_What the task asks_.
Write out, word for word, every line in the data below from the one containing "tetragonal V3P; P42/n;" to the one containing "orthorhombic Tb4GeTe3; Cmmm;", both of them included.

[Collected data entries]
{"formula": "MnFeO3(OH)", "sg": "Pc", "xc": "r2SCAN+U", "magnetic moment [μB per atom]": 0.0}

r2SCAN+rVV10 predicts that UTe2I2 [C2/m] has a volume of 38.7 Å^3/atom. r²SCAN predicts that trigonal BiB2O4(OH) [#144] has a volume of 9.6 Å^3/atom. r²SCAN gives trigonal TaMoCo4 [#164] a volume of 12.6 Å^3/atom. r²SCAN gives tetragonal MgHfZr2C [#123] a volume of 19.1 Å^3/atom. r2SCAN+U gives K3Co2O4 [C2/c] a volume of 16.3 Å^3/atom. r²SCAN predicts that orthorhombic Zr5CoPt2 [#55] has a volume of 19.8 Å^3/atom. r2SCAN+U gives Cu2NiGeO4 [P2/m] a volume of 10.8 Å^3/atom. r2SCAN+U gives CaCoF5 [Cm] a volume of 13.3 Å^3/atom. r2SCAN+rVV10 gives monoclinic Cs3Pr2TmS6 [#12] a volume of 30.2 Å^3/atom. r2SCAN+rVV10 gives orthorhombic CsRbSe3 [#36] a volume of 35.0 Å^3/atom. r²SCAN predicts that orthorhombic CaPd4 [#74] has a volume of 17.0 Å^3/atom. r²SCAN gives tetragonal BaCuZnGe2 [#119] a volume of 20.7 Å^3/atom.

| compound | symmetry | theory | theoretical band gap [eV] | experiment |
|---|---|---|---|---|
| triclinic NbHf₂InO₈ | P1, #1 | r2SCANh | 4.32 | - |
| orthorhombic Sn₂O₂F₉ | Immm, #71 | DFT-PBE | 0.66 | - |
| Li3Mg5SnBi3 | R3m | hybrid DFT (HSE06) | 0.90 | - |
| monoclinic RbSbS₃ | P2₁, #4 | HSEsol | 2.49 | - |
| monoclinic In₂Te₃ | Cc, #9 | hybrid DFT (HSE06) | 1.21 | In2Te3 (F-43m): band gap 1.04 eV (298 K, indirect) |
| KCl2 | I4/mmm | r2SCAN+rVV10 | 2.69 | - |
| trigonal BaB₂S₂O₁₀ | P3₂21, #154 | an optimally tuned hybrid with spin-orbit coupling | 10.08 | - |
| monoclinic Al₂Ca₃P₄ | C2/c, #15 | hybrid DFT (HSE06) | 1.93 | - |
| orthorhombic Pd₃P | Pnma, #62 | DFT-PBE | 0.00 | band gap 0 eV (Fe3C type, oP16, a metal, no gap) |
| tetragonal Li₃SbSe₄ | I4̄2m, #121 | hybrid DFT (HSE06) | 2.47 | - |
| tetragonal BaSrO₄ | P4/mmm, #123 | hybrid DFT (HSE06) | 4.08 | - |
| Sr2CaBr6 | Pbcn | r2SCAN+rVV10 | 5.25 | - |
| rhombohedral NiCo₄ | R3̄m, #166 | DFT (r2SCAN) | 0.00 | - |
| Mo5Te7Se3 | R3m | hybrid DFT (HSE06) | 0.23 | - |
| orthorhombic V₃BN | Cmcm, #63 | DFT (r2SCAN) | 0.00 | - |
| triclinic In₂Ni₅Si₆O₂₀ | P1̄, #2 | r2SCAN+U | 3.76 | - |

--

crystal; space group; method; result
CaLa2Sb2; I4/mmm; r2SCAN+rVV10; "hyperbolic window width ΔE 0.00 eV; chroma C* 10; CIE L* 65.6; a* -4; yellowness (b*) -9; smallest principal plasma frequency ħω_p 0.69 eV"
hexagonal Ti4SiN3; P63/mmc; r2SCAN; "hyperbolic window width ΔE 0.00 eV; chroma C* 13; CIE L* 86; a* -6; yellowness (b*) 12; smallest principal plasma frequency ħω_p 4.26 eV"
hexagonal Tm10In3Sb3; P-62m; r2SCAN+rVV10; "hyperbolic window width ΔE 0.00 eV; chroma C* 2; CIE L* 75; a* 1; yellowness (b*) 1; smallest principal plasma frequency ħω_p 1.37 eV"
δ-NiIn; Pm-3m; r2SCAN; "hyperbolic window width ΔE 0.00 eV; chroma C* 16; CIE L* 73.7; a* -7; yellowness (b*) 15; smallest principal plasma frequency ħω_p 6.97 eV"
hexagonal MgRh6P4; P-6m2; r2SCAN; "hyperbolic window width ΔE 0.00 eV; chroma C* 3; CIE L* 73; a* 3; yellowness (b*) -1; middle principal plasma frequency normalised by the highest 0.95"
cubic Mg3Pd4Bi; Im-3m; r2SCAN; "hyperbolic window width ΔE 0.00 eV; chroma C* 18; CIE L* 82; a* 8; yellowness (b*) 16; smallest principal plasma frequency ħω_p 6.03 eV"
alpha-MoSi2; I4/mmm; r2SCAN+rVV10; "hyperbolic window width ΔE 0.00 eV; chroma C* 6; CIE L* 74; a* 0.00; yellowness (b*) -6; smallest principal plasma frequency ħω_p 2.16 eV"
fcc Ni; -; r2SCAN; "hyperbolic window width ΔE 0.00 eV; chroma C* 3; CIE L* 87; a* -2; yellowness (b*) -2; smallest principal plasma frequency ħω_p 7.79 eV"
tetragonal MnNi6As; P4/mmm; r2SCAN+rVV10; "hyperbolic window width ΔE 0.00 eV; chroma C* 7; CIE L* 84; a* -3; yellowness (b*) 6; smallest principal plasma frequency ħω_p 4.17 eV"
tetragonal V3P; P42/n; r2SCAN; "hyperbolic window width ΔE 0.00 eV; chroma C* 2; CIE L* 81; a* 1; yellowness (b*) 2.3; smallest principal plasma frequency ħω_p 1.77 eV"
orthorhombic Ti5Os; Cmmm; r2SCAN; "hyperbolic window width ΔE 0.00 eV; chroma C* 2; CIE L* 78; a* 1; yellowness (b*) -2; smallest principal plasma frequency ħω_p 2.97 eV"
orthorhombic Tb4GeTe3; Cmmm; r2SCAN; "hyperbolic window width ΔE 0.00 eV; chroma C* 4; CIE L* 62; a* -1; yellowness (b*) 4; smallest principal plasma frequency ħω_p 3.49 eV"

_Task response_.
tetragonal V3P; P42/n; r2SCAN; "hyperbolic window width ΔE 0.00 eV; chroma C* 2; CIE L* 81; a* 1; yellowness (b*) 2.3; smallest principal plasma frequency ħω_p 1.77 eV"
orthorhombic Ti5Os; Cmmm; r2SCAN; "hyperbolic window width ΔE 0.00 eV; chroma C* 2; CIE L* 78; a* 1; yellowness (b*) -2; smallest principal plasma frequency ħω_p 2.97 eV"
orthorhombic Tb4GeTe3; Cmmm; r2SCAN; "hyperbolic window width ΔE 0.00 eV; chroma C* 4; CIE L* 62; a* -1; yellowness (b*) 4; smallest principal plasma frequency ħω_p 3.49 eV"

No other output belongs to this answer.